*Exercise directions*: Find each line below containing the word "hexagonal" and copy it.

*Exercise inputs*:
DFT results

rev-vdW-DF2 gives NiCoN2Cl2 (Amm2) (on the lattice of NiZnN2Cl2) an average DOS within approximately ±0.2 eV of the Fermi level of 0.578 states/eV per atom, a near-EF spin polarization of -0.44 % and a maximum local spin moment of 0.482 μ_B.

DFT-PBEsol gives Pd1 Pt1 V6 (Pm-3, cubic) ((001) biaxial strain, ε = +0.75%) an average DOS within approximately ±0.2 eV of the Fermi level of 1.410 states/eV per atom, a strain energy Es of 1.984 meV per atom and an average in-plane normal stress (+ tensile, − compressive) of 3.267 GPa.

revPBE gives Na2 Zn1 (I4/mcm, tetragonal) (in the Na2Au lattice) (remark: doubtful) an average DOS within approximately ±0.2 eV of the Fermi level of 0.402 states/eV per atom.

DFT-PBE gives NaCl-type ZnTe an average DOS within approximately ±0.2 eV of the Fermi level of 0.489 states/eV per atom and a mean carrier speed at the Fermi energy of 6.497 10⁵ m/s.

DFT-PBE predicts that Sn1 Ti2 (P6_3/mmc, hexagonal) ((0001) biaxial strain, ε = +0.5%) (remark: doubtful) has an average DOS within approximately ±0.2 eV of the Fermi level of 0.607 states/eV per atom.

DFT-PBEsol gives B11 TiAg an average DOS within approximately ±0.2 eV of the Fermi level of 0.495 states/eV per atom.

GFN1-xTB (tight binding) gives MoNbSe4 (P-6m2) (-1.6% biaxial strain in the (0001) plane) an average DOS within approximately ±0.2 eV of the Fermi level of 0.786 states/eV per atom, a strain energy Es of 3.908 meV per atom and an average in-plane normal stress (+ tensile, − compressive) of -2.253 GPa.

RPBE gives Pt3NiGeSi3 (Pm) (+1% uniaxial strain along [100]) an average DOS within approximately ±0.2 eV of the Fermi level of 0.276 states/eV per atom.

DFT-PBE predicts that N3 Nb1 Zr2 (I4/mmm, tetragonal) (ε_[001] = +1%, uniaxial) has an average DOS within approximately ±0.2 eV of the Fermi level of 0.405 states/eV per atom, a strain energy Es of 1.664 meV per atom and a stress along the uniaxial loading direction (positive for tension) of 4.611 GPa.

DFT (r2SCAN) gives ordered Ta0.2Nb0.8As (C2/m, monoclinic) an average DOS within approximately ±0.2 eV of the Fermi level of 0.549 states/eV per atom.

DFT (LDA) predicts that Ge-IV has an average DOS within approximately ±0.2 eV of the Fermi level of 0.229 states/eV per atom.

DFT-PBEsol predicts that Al2 Ba1 O6 Ru1 (R32, rhombohedral) has an average DOS within approximately ±0.2 eV of the Fermi level of 0.366 states/eV per atom.

DFT-PBE predicts that Mo1 N1 W1 (I4_1md, tetragonal) (+2% strain along [110], no Poisson relaxation) has an average DOS within approximately ±0.2 eV of the Fermi level of 0.625 states/eV per atom, a strain energy Es of 7.856 meV per atom and a stress along the uniaxial loading direction (positive for tension) of 10.11 GPa.

DFT (r2SCAN) predicts that N1 Tc1 (P6_3/mmc, hexagonal) has an average DOS within approximately ±0.2 eV of the Fermi level of 0.615 states/eV per atom and a mean carrier speed at the Fermi energy of 5.627 10⁵ m/s.

WC predicts that B2 Cr1 Zr2 (P4/mbm, tetragonal) (ISPIN = 1) has an average DOS within approximately ±0.2 eV of the Fermi level of 0.722 states/eV per atom.

DFT-PBE gives Bi1 Mg1 Sb1 Y1 (P4/nmm, tetragonal) an average DOS within approximately ±0.2 eV of the Fermi level of 0.544 states/eV per atom.

DFT (r2SCAN) predicts that Be2 Ta1 (Fd-3m, cubic) has an average DOS within approximately ±0.2 eV of the Fermi level of 0.522 states/eV per atom.

DFT (LDA) gives As2 Pd2 Sr1 (I4/mmm, tetragonal) an average DOS within approximately ±0.2 eV of the Fermi level of 0.369 states/eV per atom.

DFT (r2SCAN) predicts that Hf1 N4 Nb1 Ti1 W1 (P2/m, monoclinic) has an average DOS within approximately ±0.2 eV of the Fermi level of 0.409 states/eV per atom.

PBE+D3(BJ) gives As1 Sb1 Si1 Zn1 (R3m, rhombohedral) ((0001) biaxial strain, ε = -0.5%) an average DOS within approximately ±0.2 eV of the Fermi level of 0.339 states/eV per atom and a mean carrier speed at the Fermi energy of 4.404 10⁵ m/s.

DFT-PBE gives Pd (Fm-3m) an average DOS within approximately ±0.2 eV of the Fermi level of 2.227 states/eV per atom, a mean carrier speed at the Fermi energy of 2.757 10⁵ m/s, a shear modulus (VRH average) of 42.71 GPa, a modulus of elasticity (Hill average) of 118.2 GPa, a c11 of 200.2 GPa and a c12 of 152.5 GPa. Measurements on Pd (Fm-3m) find a shear modulus of 44 GPa (fcc), a Young's modulus of 117 GPa (fcc), a C11 of 227.1 GPa (single crystal, 300 K) and a C12 of 176.04 GPa (single crystal, 300 K).

PW91 gives N2 Nb1 Ti1 (R-3m, rhombohedral) an average DOS within approximately ±0.2 eV of the Fermi level of 0.433 states/eV per atom and a mean carrier speed at the Fermi energy of 7.054 10⁵ m/s.

PBE+D3(BJ) predicts that Al1 B1 P2 (P-3m1, trigonal) (at p = 0.5 GPa) has an average DOS within approximately ±0.2 eV of the Fermi level of 0.297 states/eV per atom.

DFT-PBE gives Hf3 Mo1 N4 (Cmmm, orthorhombic) an average DOS within approximately ±0.2 eV of the Fermi level of 0.233 states/eV per atom.

DFT-PBE predicts that Al3 Ni1 Rh1 (P3m1, trigonal) has an average DOS within approximately ±0.2 eV of the Fermi level of 0.408 states/eV per atom.

DFT-PBEsol gives Si2 Sn1 (P-3m1, trigonal) (in the GeSi2 lattice) an average DOS within approximately ±0.2 eV of the Fermi level of 0.101 states/eV per atom.

DFT-PBE gives FePt2Ni (P4/mmm) (at 1.5 GPa) an average DOS within approximately ±0.2 eV of the Fermi level of 0.844 states/eV per atom, a mean carrier speed at the Fermi energy of 3.439 10⁵ m/s, a near-EF spin polarization of -55.31 %, a maximum local spin moment of 3.167 μ_B, a free-carrier plasma energy averaged over all directions of 5.938 eV and a basal-plane Drude plasma energy ħω_p of 6.074 eV.

DFT-PBEsol gives Ge1 Si1 Ti1 Zr1 (Pmm2, orthorhombic) (ε_[100] = -1.5%, uniaxial) an average DOS within approximately ±0.2 eV of the Fermi level of 0.516 states/eV per atom, a mean carrier speed at the Fermi energy of 3.820 10⁵ m/s, a strain energy Es of 1.958 meV per atom and a stress along the uniaxial loading direction (positive for tension) of -2.360 GPa.

DFT (r2SCAN) predicts that CoAl2 (P-3m1) has an average DOS within approximately ±0.2 eV of the Fermi level of 0.444 states/eV per atom, a mean carrier speed at the Fermi energy of 5.504 10⁵ m/s, a near-EF spin polarization of -22.01 % and a maximum local spin moment of 0.983 μ_B.

DFT-PBE gives B1 In1 P2 (R3m, rhombohedral) ((10-10) biaxial strain, ε = -1.5%) an average DOS within approximately ±0.2 eV of the Fermi level of 0.068 states/eV per atom, a strain energy Es of 4.920 meV per atom and an average in-plane normal stress (+ tensile, − compressive) of -2.775 GPa.

revPBE+D3(BJ) gives KCuCl3 (Pm-3m) (on the lattice of KCdCl3) an average DOS within approximately ±0.2 eV of the Fermi level of 0.467 states/eV per atom and a maximum local spin moment of 0.000 μ_B.

rev-vdW-DF2 predicts that Mo1 S2 Se4 Sn2 (P-3m1, trigonal) has an average DOS within approximately ±0.2 eV of the Fermi level of 0.234 states/eV per atom.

*Response area*:
DFT-PBE predicts that Sn1 Ti2 (P6_3/mmc, hexagonal) ((0001) biaxial strain, ε = +0.5%) (remark: doubtful) has an average DOS within approximately ±0.2 eV of the Fermi level of 0.607 states/eV per atom.
DFT (r2SCAN) predicts that N1 Tc1 (P6_3/mmc, hexagonal) has an average DOS within approximately ±0.2 eV of the Fermi level of 0.615 states/eV per atom and a mean carrier speed at the Fermi energy of 5.627 10⁵ m/s.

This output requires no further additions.